- What you need to do -
After locating the line with "Mg 0 3.838 10" in the records below, print it and every line after it exactly.

****************************************

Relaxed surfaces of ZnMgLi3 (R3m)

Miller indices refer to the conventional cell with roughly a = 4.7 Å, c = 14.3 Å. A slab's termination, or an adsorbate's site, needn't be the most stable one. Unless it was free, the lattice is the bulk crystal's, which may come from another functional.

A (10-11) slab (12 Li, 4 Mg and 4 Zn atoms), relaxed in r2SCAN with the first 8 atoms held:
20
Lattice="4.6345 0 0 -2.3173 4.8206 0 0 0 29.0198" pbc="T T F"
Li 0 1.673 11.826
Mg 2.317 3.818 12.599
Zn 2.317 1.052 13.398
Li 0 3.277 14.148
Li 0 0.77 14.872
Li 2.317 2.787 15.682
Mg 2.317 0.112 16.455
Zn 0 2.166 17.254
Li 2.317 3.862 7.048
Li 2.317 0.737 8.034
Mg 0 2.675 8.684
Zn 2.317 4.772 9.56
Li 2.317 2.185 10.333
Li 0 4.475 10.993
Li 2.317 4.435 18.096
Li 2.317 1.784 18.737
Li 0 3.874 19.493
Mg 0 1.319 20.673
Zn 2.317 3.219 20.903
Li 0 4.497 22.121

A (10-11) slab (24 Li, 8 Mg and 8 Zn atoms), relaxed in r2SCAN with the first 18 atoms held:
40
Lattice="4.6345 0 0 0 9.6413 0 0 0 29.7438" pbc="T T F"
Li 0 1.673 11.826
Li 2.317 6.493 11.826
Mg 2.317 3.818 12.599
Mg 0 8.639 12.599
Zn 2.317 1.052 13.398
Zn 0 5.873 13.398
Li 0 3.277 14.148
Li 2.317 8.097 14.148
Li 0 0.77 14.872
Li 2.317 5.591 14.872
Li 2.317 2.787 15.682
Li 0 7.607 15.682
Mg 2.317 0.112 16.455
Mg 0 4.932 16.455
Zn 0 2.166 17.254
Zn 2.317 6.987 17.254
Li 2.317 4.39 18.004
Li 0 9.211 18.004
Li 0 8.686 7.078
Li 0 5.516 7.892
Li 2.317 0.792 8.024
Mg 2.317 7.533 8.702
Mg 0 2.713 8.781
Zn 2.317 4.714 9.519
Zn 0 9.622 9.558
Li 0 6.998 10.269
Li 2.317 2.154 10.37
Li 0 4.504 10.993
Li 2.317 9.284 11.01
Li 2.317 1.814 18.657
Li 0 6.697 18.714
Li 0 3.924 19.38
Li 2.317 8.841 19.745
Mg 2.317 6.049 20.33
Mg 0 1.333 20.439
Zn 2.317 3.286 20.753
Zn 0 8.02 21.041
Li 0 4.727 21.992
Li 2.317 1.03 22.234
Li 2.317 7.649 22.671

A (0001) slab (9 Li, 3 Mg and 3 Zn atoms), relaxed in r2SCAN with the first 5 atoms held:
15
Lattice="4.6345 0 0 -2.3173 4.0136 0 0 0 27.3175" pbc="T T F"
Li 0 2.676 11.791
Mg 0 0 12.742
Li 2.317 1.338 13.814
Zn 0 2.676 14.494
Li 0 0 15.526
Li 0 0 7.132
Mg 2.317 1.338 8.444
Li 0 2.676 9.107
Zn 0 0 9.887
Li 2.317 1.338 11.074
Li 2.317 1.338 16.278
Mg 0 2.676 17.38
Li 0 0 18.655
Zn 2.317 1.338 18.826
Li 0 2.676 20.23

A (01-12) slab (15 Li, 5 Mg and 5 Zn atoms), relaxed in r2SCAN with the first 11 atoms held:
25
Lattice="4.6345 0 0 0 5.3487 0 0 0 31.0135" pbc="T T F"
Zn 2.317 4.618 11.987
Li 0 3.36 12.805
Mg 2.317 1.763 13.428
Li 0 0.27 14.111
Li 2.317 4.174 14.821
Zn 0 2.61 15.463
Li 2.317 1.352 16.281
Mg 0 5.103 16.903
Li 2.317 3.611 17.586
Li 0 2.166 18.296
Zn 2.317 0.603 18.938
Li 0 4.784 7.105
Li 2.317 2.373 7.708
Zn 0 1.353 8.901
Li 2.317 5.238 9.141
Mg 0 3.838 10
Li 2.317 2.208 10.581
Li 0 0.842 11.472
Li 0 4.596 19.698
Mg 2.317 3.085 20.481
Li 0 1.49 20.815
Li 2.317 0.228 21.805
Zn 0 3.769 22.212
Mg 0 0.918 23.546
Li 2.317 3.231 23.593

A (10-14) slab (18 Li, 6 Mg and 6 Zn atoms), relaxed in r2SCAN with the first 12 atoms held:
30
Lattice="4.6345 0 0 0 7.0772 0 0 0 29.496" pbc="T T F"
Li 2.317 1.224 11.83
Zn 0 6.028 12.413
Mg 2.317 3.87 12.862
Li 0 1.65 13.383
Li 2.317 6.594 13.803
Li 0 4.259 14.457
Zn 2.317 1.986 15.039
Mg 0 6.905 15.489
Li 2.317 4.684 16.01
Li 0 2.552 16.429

****************************************

- Problem solution -
Mg 0 3.838 10
Li 2.317 2.208 10.581
Li 0 0.842 11.472
Li 0 4.596 19.698
Mg 2.317 3.085 20.481
Li 0 1.49 20.815
Li 2.317 0.228 21.805
Zn 0 3.769 22.212
Mg 0 0.918 23.546
Li 2.317 3.231 23.593

A (10-14) slab (18 Li, 6 Mg and 6 Zn atoms), relaxed in r2SCAN with the first 12 atoms held:
30
Lattice="4.6345 0 0 0 7.0772 0 0 0 29.496" pbc="T T F"
Li 2.317 1.224 11.83
Zn 0 6.028 12.413
Mg 2.317 3.87 12.862
Li 0 1.65 13.383
Li 2.317 6.594 13.803
Li 0 4.259 14.457
Zn 2.317 1.986 15.039
Mg 0 6.905 15.489
Li 2.317 4.684 16.01
Li 0 2.552 16.429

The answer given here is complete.